### WHAT TO DO:
The line containing "Zn 1.285 2.424 14.133" marks the end, so write out exactly every line from the top of the entries below through that one.

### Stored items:
= = =

Ni 3.997 1.772 18.921
C 3.507 0.007 19.194
Zn 6.046 3.299 19.42
Zn 3.781 4.372 19.437
Zn 2.978 10.576 19.445
Zn 0.656 11.656 19.444
Zn 4.844 12.363 19.644
Zn 1.92 2.789 19.772
Zn 1.228 5.189 19.764
Zn 5.521 9.885 19.934
Zn 0.052 7.505 20.123
Ca 3.329 7.481 20.291

A (001) slab with C added as an adsorbate (1 C, 8 Ca, 24 Ni and 64 Zn atoms), relaxed in r2SCAN with the first 50 atoms held:
97
Lattice="6.6556 0 0 0 14.5571 0 0 0 29.252" pbc="T T F"
Ca 6.644 0.004 6.445
Zn 3.381 14.549 6.609
Zn 2.175 12.151 6.833
Zn 4.538 2.331 6.985
Zn 5.242 4.795 7.125
Zn 0.374 3.028 7.326
Zn 1.499 9.6 7.293
Zn 6.342 11.528 7.306
Zn 2.703 4.128 7.353
Zn 3.979 10.435 7.35
Ni 2.371 1.79 7.922
Ni 4.29 12.74 7.949
Ni 0.712 5.305 8.241
Ni 5.938 9.329 8.271
Zn 5.515 6.901 8.423
Ni 4.59 0.606 8.694
Zn 2.088 13.945 8.682
Ni 1.152 7.747 8.756
Zn 2.959 6.06 8.965
Zn 3.632 8.558 8.973
Zn 0.365 1.279 9.228
Zn 6.242 13.347 9.262
Zn 1.594 3.607 9.846
Ca 4.959 3.668 9.88
Ca 1.671 10.995 9.899
Zn 5.006 11.033 9.857
Zn 2.874 1.299 10.332
Zn 3.75 13.4 10.39
Zn 0.242 6.095 10.515
Zn 6.256 8.58 10.506
Ni 4.484 6.843 10.832
Zn 2.149 7.877 10.98
Ni 1.227 14.035 11.016
Zn 5.445 0.686 11.066
Ni 2.498 5.46 11.379
Ni 4.126 9.222 11.494
Ni 5.8 12.875 11.647
Ni 0.871 1.83 11.679
Zn 2.919 3.098 12.16
Zn 0.471 4.249 12.172
Zn 6.186 10.457 12.168
Zn 3.737 11.617 12.153
Zn 4.62 5.126 12.607
Zn 2.05 9.732 12.726
Zn 1.238 12.344 12.755
Zn 5.465 2.448 12.879
Ca 3.269 0.115 13.321
Zn 3.427 7.421 13.303
Zn 0.099 0.107 13.45
Ca 6.596 7.413 13.431
Zn 2.145 5.088 13.878
Zn 4.573 9.739 14.01
Zn 5.37 12.353 14.028
Zn 1.285 2.424 14.133
Zn 3.793 3.259 14.59
Zn 6.252 4.439 14.609
Zn 0.416 10.493 14.573
Zn 2.872 11.64 14.582
Ni 4.205 5.678 15.092
Ni 2.465 9.209 15.113
Ni 0.817 12.9 15.203
Ni 5.829 2.067 15.377
Zn 2.121 6.842 15.718
Ni 4.529 8.018 15.739
Zn 5.48 14.206 15.767
Ni 1.183 0.708 15.883
Zn 3.589 1.397 16.26
Zn 0.353 8.673 16.278
Zn 2.905 13.49 16.315
Zn 6.234 6.225 16.475
Zn 1.628 11.069 16.838
Ca 1.644 3.853 16.863
Zn 4.934 3.909 16.911
Ca 4.965 11.121 16.885
Zn 3.724 6.227 17.544
Zn 2.926 8.771 17.472
Zn 0.374 13.526 17.675
Zn 6.311 1.422 17.789
Ni 4.536 14.213 18.031
Zn 5.381 8.148 18.079
Ni 1.338 7.025 18.156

= = =

### ANSWER TO THIS TASK:
Ni 3.997 1.772 18.921
C 3.507 0.007 19.194
Zn 6.046 3.299 19.42
Zn 3.781 4.372 19.437
Zn 2.978 10.576 19.445
Zn 0.656 11.656 19.444
Zn 4.844 12.363 19.644
Zn 1.92 2.789 19.772
Zn 1.228 5.189 19.764
Zn 5.521 9.885 19.934
Zn 0.052 7.505 20.123
Ca 3.329 7.481 20.291

A (001) slab with C added as an adsorbate (1 C, 8 Ca, 24 Ni and 64 Zn atoms), relaxed in r2SCAN with the first 50 atoms held:
97
Lattice="6.6556 0 0 0 14.5571 0 0 0 29.252" pbc="T T F"
Ca 6.644 0.004 6.445
Zn 3.381 14.549 6.609
Zn 2.175 12.151 6.833
Zn 4.538 2.331 6.985
Zn 5.242 4.795 7.125
Zn 0.374 3.028 7.326
Zn 1.499 9.6 7.293
Zn 6.342 11.528 7.306
Zn 2.703 4.128 7.353
Zn 3.979 10.435 7.35
Ni 2.371 1.79 7.922
Ni 4.29 12.74 7.949
Ni 0.712 5.305 8.241
Ni 5.938 9.329 8.271
Zn 5.515 6.901 8.423
Ni 4.59 0.606 8.694
Zn 2.088 13.945 8.682
Ni 1.152 7.747 8.756
Zn 2.959 6.06 8.965
Zn 3.632 8.558 8.973
Zn 0.365 1.279 9.228
Zn 6.242 13.347 9.262
Zn 1.594 3.607 9.846
Ca 4.959 3.668 9.88
Ca 1.671 10.995 9.899
Zn 5.006 11.033 9.857
Zn 2.874 1.299 10.332
Zn 3.75 13.4 10.39
Zn 0.242 6.095 10.515
Zn 6.256 8.58 10.506
Ni 4.484 6.843 10.832
Zn 2.149 7.877 10.98
Ni 1.227 14.035 11.016
Zn 5.445 0.686 11.066
Ni 2.498 5.46 11.379
Ni 4.126 9.222 11.494
Ni 5.8 12.875 11.647
Ni 0.871 1.83 11.679
Zn 2.919 3.098 12.16
Zn 0.471 4.249 12.172
Zn 6.186 10.457 12.168
Zn 3.737 11.617 12.153
Zn 4.62 5.126 12.607
Zn 2.05 9.732 12.726
Zn 1.238 12.344 12.755
Zn 5.465 2.448 12.879
Ca 3.269 0.115 13.321
Zn 3.427 7.421 13.303
Zn 0.099 0.107 13.45
Ca 6.596 7.413 13.431
Zn 2.145 5.088 13.878
Zn 4.573 9.739 14.01
Zn 5.37 12.353 14.028
Zn 1.285 2.424 14.133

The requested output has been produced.